**Task objective:** Within the data below, count every line that includes "ionisation" and report the total alone.

Stored data entries
{"compound": "PtSi on top of GaN(0001̄)", "method": "ML-r2SCAN meta-GGA", "specific interface energy γi [J/m2]": 1.1}
{"compound": "NiSb₂ on top of GaN(101̄0)", "method": "ML-r2SCAN meta-GGA", "specific interface energy γi [J/m2]": 1.7}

- monoclinic Hg3K2Ge2Se8 (C2), T/K = 300: ML-r²SCAN+rVV10 isotopically pure lattice thermal conductivity 0.46 W/(m K)
- cubic TaTi3N4 (Pm-3m): ML-DFT (r2SCAN) shear modulus 192 GPa
- monoclinic TiNaRb2Se6 (C2): ML-r²SCAN+U+rVV10 hole mass 2.24 m_e
- tetragonal V7AgBa2 (P-4m2): ML-DFT (r2SCAN) estimated band gap 0.00 eV
- HfF4 (2L): ML-r²SCAN+rVV10 (remark: this method failed a lab check) work of separation 0.476 J/m²
- trigonal In2Ag5O6(10-12) slab (P-31m): ML-DFT (r2SCAN) surface energy 0.78 J/m²
- NbSi2–diamond(111) interface: ML-r²SCAN with HSE06 band edges (remark: this method failed a lab check) electron barrier 4.16 eV
- Co32Mo29P23Ta16 metallic glass: ML-DFT (r2SCAN) (remark: a learned potential made the glass) density 10.23 g/cm³
- monoclinic Ga2ZnS2Se2 (C2): ML-r²SCAN+rVV10 (remark: without LO-TO splitting) highest zone-center phonon 343 cm⁻¹
- orthorhombic VMnKO4 (Pnma): ML-hybrid DFT (HSE06) electronic permittivity 3.43
- junction between PbSnO3 and SrHf0.5Ti0.5O3 (substrate: Sr0.5Pb0.5HfO3(001)): an ML model of a dielectric-dependent hybrid + SOC (remark: this method failed a lab check) hole barrier from the first layer into the second 0.65 eV
- triclinic TaTi2 (P-1): ML-DFT (r2SCAN) phonon-limited resistivity at 300 K 90 μΩ cm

# Approximate values from a learned model for real and hypothetical materials

ML-r²SCAN+rVV10 with HSE06 band edges run on PbWO4(101) covered by Mo(110) finished: electron barrier = 1.41 eV
ML-r²SCAN+rVV10 with HSE06 band edges run on YTaO4(010) covered by Ir(001) finished: electron barrier = 1.66 eV
ML-r²SCAN+rVV10 run on Fm-3m HgF2(100) on P2/c InTaO4(110) (remark: this method failed a lab check) finished: work of separation = 1.60 J/m²
ML-RPBE run on NiFeAl2Cr2O8 (Imm2), (110) surface finished: adsorption energy of H by RPBE = -0.35 eV
ML-r²SCAN+rVV10 run on orthorhombic Ca2Ge(100) covered by monoclinic Bi2O3(010) (remark: this method failed a lab check) finished: work of separation = 1.85 J/m²
ML-r²SCAN+rVV10 with HSE06 band edges run on Pm-3m NdZn(110) on P4/nmm Ba2OTe(001) (remark: this method failed a lab check; 4f levels left out) finished: electron barrier = 0.13 eV
ML-DFT-r2SCAN run on tetragonal ordered Cd0.5Zn0.5SiP2 (I-4, tetragonal) finished: electronic permittivity = 9.5
ML-r²SCAN with hybrid band edges, after melting in r²SCAN run on amorphous Hf0.9Al0.1O1.95 on InAs (remark: this method failed a lab check) finished: electron barrier = 3.46 eV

Formula	Space group	Method	Remark	Result
amorphous Ge45In12Se34Te9	-	ML-r²SCAN+rVV10	a learned potential made the glass	formation energy -0.1 eV/atom
Ca3Mg3S4O2	P1	ML-DFT-r2SCAN	without LO-TO splitting	highest zone-center phonon 551 cm⁻¹
a-SiO2–Al2O3–ZnO (57.5 mol% SiO2, 14.9 mol% Al2O3, 27.6 mol% ZnO)	-	ML-r²SCAN+rVV10	a learned potential made the glass	formation energy -2.8 eV/atom
GdNiP	P1	ML-DFT-r2SCAN	-	shear modulus 60 GPa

Learned estimates of DFT results for known or invented materials (not first-principles results):

Within ML-r²SCAN+rVV10, monoclinic Ca<sub>2</sub>O<sub>11</sub>Ta<sub>2</sub>(001) in C2/m, #12 is found to have an ionisation energy of 6.50 eV.
Within ML-r2SCAN meta-GGA, the (114) surface of ZnPtW2O8 in P42/m is found to have an ionisation energy of 6.66 eV.
Within ML-r2SCAN meta-GGA, the (100) surface of Na2WSe4 in Fd-3m is found to have an ionisation energy of 5.85 eV.
Within ML-r2SCAN meta-GGA, orthorhombic KNa<sub>2</sub>PS<sub>4</sub>(001) in Pbcm, #57 is found to have an ionisation energy of 4.88 eV.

{"formula": "Ca9Ga3Ni2Ge2Ir", "sg": "I-4m2", "xc": "ML-r2SCAN", "plasma frequency [eV]": 2.06}
{"formula": "Hf12Ta4Co3Ag4W", "sg": "P1", "xc": "ML-r2SCAN", "plasma frequency [eV]": 2.21}
{"formula": "Cu16AgLa7O32", "sg": "P2", "xc": "ML-r²SCAN+U", "plasma frequency [eV]": 0.61}
{"formula": "CaSr4Si2", "sg": "C2/c", "xc": "ML-r2SCAN", "plasma frequency [eV]": 0.92}
{"formula": "Al4Au2Sr3", "sg": "C2/m", "xc": "ML-r2SCAN", "plasma frequency [eV]": 3.50}
{"formula": "Ni6TiMg5", "sg": "Cmmm", "xc": "ML-r2SCAN", "plasma frequency [eV]": 4.30}
{"formula": "La2Ru2Rh3B4", "sg": "P21", "xc": "ML-r2SCAN", "plasma frequency [eV]": 2.48}
{"formula": "Mn2NbZn2Co4Au3", "sg": "F-43m", "xc": "ML-r2SCAN", "plasma frequency [eV]": 3.44}
{"formula": "SnCu6Ni", "sg": "Pmma", "xc": "ML-r2SCAN", "plasma frequency [eV]": 5.85}
{"formula": "Zr8B3N2", "sg": "C2/m", "xc": "ML-r2SCAN", "plasma frequency [eV]": 2.43}
{"formula": "Zn3Mg2Sc", "sg": "P-3m1", "xc": "ML-r2SCAN", "plasma frequency [eV]": 5.03}
{"formula": "Pt6InSb", "sg": "P4/mmm", "xc": "ML-r2SCAN", "plasma frequency [eV]": 2.35}
{"formula": "In3Pt2PdLa3", "sg": "P-62m", "xc": "ML-r2SCAN", "plasma frequency [eV]": 3.39}
{"formula": "AuCu3Cd9La16Ca3", "sg": "P4/mmm", "xc": "ML-r2SCAN", "plasma frequency [eV]": 2.50}
{"formula": "Ag2ZrMg3", "sg": "P4/mmm", "xc": "an ML model of the bands' velocities (r²SCAN, with PBEsol's spin-orbit correction)", "r2SCAN plasma frequency [eV]": 4.50}
{"formula": "RhNi8Ga3VNb", "sg": "Pm", "xc": "ML-r2SCAN", "plasma frequency [eV]": 2.25}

Output of a DFT surrogate for materials that may not exist

| Crystal | Space group | Method | Result |
|---|---|---|---|
| NiSi(BO$_3$)$_2$ | R$\bar{3}$ | ML-r²SCAN+U | widest phononic band gap 223 cm-1 |
| Li$_2$SnCl$_6$ | P4$_2$/mnm | ML-r2SCAN | highest zone-center longitudinal optical phonon frequency 371 cm-1 |
| NaAlGeO4 | I-4 | ML-r²SCAN shifted to the HSE06 gap | absorption threshold for vertical transitions at α = 1 μm⁻¹ 6.43 eV |
| RbLiUCl6 | P312 | ML-r²SCAN+U+rVV10 shifted to the HSE06 gap | absorption threshold for vertical transitions at α = 10 μm⁻¹ 5.33 eV |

Approximate values from a learned model for possibly hypothetical materials (not calculations).

| crystal | space group | case | method | remark | result |
|---|---|---|---|---|---|
| VSb2 on Cd2SeTe(001) | - | - | ML-r2SCAN with HSE06 band edges | this method failed a lab check | electron barrier 0.18 eV |
| tetragonal IrGaPd₅ | P4/mmm, #123 | - | ML-DFT (r2SCAN) | - | bulk modulus 191 GPa |
| orthorhombic Ir₃In₁₁Rb₂S₁₆ | Amm2, #38 | - | ML-hybrid DFT (HSE06) | - | predicted band gap 1.67 eV |
| InAs₀.₃₁₂₅P₀.₆₈₇₅/Al₀.₉₃₇₅Ga₀.₀₆₂₅Sb, coherently strained to (001)-oriented GaSb | - | - | ML-HSE06 + SOC | this method failed a lab check | hole barrier from the first layer into the second -0.38 eV |
| tetragonal Sr₁₅Fe₇Ag₆Ge₃Os | I4/mcm, #140 | - | ML-DFT (r2SCAN) | - | plasma frequency 1.30 eV |
| cubic AlIn₃P₄ | P-43m, #215 | indium-site sodium | an ML model of the study of a defect (r2SCAN, against HSE06's band edges) | further charges may be stable | defect's formation energy in mid-gap, under the growth that favours it 2.27 eV |
| BeSiO3 | R-3c | temperature: 300 | ML-DFT (r2SCAN) | - | mean lattice thermal conductivity with one isotope of each element at 300 K by the Boltzmann equation in r2SCAN 33 W/(m K) |
| platinum digermanide (101) on tungsten disulfide (0001) | - | - | ML-r2SCAN+rVV10 | this method failed a lab check | work of separation 0.46 J/m² |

Estimates, from a fitted model

For each compound: ML-estimated atomic volume Ω [Å³]; ML-estimated Young modulus [GPa]; ML-estimated Debye θ [K]
thallium palladium chloride (Tl2PdCl6) (#225) = 26, 20.3, 140
H9CuV5I3N = 13.5, 49.2, 270
In4B2O9 = 11.2, 168, 460
TaCoSi = 13.3, 347, 480
lithium magnesium gallium silicide (LiMg2GaSi2) = 19.2, 111, 520
Br6GeHg7Ru4 = 25, 43.5, 140
MnH2SeO5 = 11.1, 53, 330
intermetallic Cs2Hf3 = 39, 24.0, 110
LaAlTeO6 = 12.9, 171, 470
BrCoS2Sb = 22, 46.4, 210
strontium copper oxide (Sr2Cu2O5) (#55) = 12.8, 140, 420
BaEu2ZrO5 = 15.8, 150, 360
thallium vanadium sulfide (Tl3VS8) = 25, 28.3, 170
elpasolite Rb2KCuF6 = 16.8, 45.4, 280
cesium lanthanum molybdenum oxide (Cs3LaMo3O12) = 19.9, 39.3, 220
CsHo(WO4)2 = 14.2, 100, 290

{"formula": "F-43m CdSe(110) on Pnma CaSnO3(100), fit 2", "xc": "ML-r2SCAN+rVV10 with HSE06 band edges", "conduction band offset ΔE_c (positive if lower in CaSnO3) [eV]": -0.72}
{"formula": "GaF3 (0001)/GaAs (100) heterojunction, coincidence cell 4", "xc": "ML-r2SCAN+rVV10 with HSE06 band edges", "conduction band offset ΔE_c (positive if lower in GaAs) [eV]": 0.60}
{"formula": "P-3m1 MgCl2(0001) on F-43m ScAuSn(100)", "xc": "ML-r2SCAN+rVV10 with HSE06 band edges", "conduction band offset ΔE_c (positive if lower in ScAuSn) [eV]": 1.28}
{"formula": "Pcca BiGaO3(001) on Fm-3m MgS(100)", "xc": "ML-r2SCAN+rVV10 with HSE06 band edges", "conduction band offset ΔE_c (positive if lower in MgS) [eV]": -1.88}
{"formula": "PrSF (001)/K2PdCl6 (111) heterojunction", "xc": "ML-r2SCAN+rVV10 with HSE06 band edges", "remark": "4f levels left out", "conduction band offset ΔE_c (positive if lower in K2PdCl6) [eV]": 0.66}
{"formula": "ZnTe (100)/BaSnO3 (100) heterojunction", "xc": "ML-r2SCAN+rVV10 with HSE06 band edges", "conduction band offset ΔE_c (positive if lower in BaSnO3) [eV]": 1.69}
{"formula": "RbHoSe2 (10-14)/CuInS2 (103) heterojunction", "xc": "ML-r2SCAN+rVV10 with HSE06 band edges", "remark": "4f levels left out", "conduction band offset ΔE_c (positive if lower in CuInS2) [eV]": 1.16}
{"formula": "PtF4 (010)/Na2Se (111) heterojunction", "xc": "ML-r2SCAN+rVV10 with HSE06 band edges", "conduction band offset ΔE_c (positive if lower in Na2Se) [eV]": -1.19}
{"formula": "P-1 CaGe2O5(010) on R-3m SrCN2(11-20), fit 2", "xc": "ML-r2SCAN+rVV10 with HSE06 band edges", "conduction band offset ΔE_c (positive if lower in SrCN2) [eV]": -1.69}
{"formula": "Amm2 BaTiO3(010) on I-4 Cu2ZnSnS4(100)", "xc": "ML-r2SCAN+rVV10 with HSE06 band edges", "conduction band offset ΔE_c (positive if lower in Cu2ZnSnS4) [eV]": 0.09}
{"formula": "trigonal SiO2 (10-10)/Ba2ZnAs2 (010) heterojunction", "xc": "ML-r2SCAN+rVV10 with HSE06 band edges", "conduction band offset ΔE_c (positive if lower in Ba2ZnAs2) [eV]": 2.14}
{"formula": "PbS (100)/Al2TiO5 (010) heterojunction", "xc": "ML-r2SCAN+rVV10 with HSE06 band edges", "conduction band offset ΔE_c (positive if lower in Al2TiO5) [eV]": -0.44}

{"formula": "amorphous SiO2/HfO2 gate stack with 75% Ti–25% Sr oxide dipole layer", "xc": "ML-r2SCAN", "remark": "a learned potential made the glass; this method failed a lab check; the HfO2 is largely crystalline", "ΔV_th [V]": -0.395}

**Result for this exercise:** 4